Copy every line of the entries that has the string "telluride" in it.

──────────

Simulation summary

crystal  space group  functional  result
F8H2IrNa2  C2/m, No. 12  r²SCAN  Weiss temperature θ_W 0.037 K
N2Zr3  R-3c, No. 167  r²SCAN  lightness (L*) 70; CIELAB a* (+ red, − green) 5; CIE b* 0.00; CIELAB chroma C* 5
Bi3PaS8Tl3  R-3m, No. 166  r2SCAN+rVV10  magnetic moment 0.00 μB/atom
Mn4MoZn  F-43m, No. 216  r²SCAN  first-neighbor distance r(Mn–Mn) 2.37 Å; Mn–Zn nearest-neighbor distance 2.80 Å; Mo–Mn nearest-neighbor distance 2.81 Å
DFT results

pyrite-type platinum dibismuthide(210) slab in Pa-3, No. 205 by r²SCAN → surface energy 0.7 J/m²
C11H15BF2(011) slab in P-1, No. 2 by r2SCAN+rVV10 → surface energy 0.1 J/m²
U2Ca3Na6O12(26-1) slab in C2, No. 5 by r²SCAN (remark: may be polar) → surface energy 0.8 J/m²
SrPd2Sb2 in P4/nmm, (113) surface by r²SCAN → surface energy 0.7 J/m²
PbTe (lead telluride) in P6_3/mmc, No. 194, (10-10)-oriented surface by r2SCAN+rVV10 → surface energy 0.4 J/m²
chalcopyrite lithium indium telluride(102) slab by r2SCAN+rVV10 → surface energy 0.5 J/m²
TlAu5(0001) slab in P6/mmm, No. 191 by r²SCAN → surface energy 0.7 J/m²
TeBrCl(110) slab in P2_1/c, No. 14 by r2SCAN+rVV10 → surface energy 0.2 J/m²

First-principles data

cubic La7In in #225, +3% uniaxial deformation along [110] by r2SCAN (remark: without LO-TO splitting) -> top optical phonon 89 cm⁻¹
DFT results

Ti4NbAl5 in Cm, Cd substituting for Al (next to 6 Al, 2 Nb and 4 Ti), 1 in 15; HSE06; substitution energy E_sub 1.02 eV
fct CoPt, Sb incorporated on the Co sublattice (Sb_Co), 1/16 substitution; N12 (remark: doubtful: it includes the strain energy of another functional's geometry); substitution energy E_sub -0.46 eV
BiSb5S2Te7 in P1, Sn substituting for Sb (site 2 of 5), 1 in 10; optB88-vdW (remark: doubtful: it includes the strain energy of another functional's geometry); substitution energy E_sub -0.18 eV
MgAg2GeO4 in I-4, Au substituting for Mg, 1 in 4; PBEsol; substitution energy E_sub 6.47 eV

not checked against measurements), the log10 of the bimolecular rate constant in cm³/(molecule·s) at 100 °C (high-pressure limit) is -47.1, the log10 of the bimolecular rate constant in cm³/(molecule·s) at 200 °C (high-pressure limit) is -40.3, the log10 of the bimolecular rate constant in cm³/(molecule·s) at 300 °C (high-pressure limit) is -35.8 and the log10 of the bimolecular rate constant in cm³/(molecule·s) at 400 °C (high-pressure limit) is -32.6.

──────────

**TASK SOLUTION:**
PbTe (lead telluride) in P6_3/mmc, No. 194, (10-10)-oriented surface by r2SCAN+rVV10 → surface energy 0.4 J/m²
chalcopyrite lithium indium telluride(102) slab by r2SCAN+rVV10 → surface energy 0.5 J/m²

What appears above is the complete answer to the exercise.